• **YOUR OBJECTIVE**
Copy out the records that appear below, exactly as each one reads.

Saved entries
■ ■ ■

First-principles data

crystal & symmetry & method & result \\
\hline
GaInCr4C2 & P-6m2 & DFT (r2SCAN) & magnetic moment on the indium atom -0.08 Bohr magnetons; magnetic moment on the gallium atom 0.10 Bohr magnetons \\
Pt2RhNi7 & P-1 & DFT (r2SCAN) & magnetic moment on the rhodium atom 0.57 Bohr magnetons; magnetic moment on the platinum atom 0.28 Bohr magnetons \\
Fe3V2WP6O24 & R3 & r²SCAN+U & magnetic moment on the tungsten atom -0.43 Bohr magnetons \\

■ ■ ■

• **TASK ANSWER**
First-principles data

crystal & symmetry & method & result \\
\hline
GaInCr4C2 & P-6m2 & DFT (r2SCAN) & magnetic moment on the indium atom -0.08 Bohr magnetons; magnetic moment on the gallium atom 0.10 Bohr magnetons \\
Pt2RhNi7 & P-1 & DFT (r2SCAN) & magnetic moment on the rhodium atom 0.57 Bohr magnetons; magnetic moment on the platinum atom 0.28 Bohr magnetons \\
Fe3V2WP6O24 & R3 & r²SCAN+U & magnetic moment on the tungsten atom -0.43 Bohr magnetons \\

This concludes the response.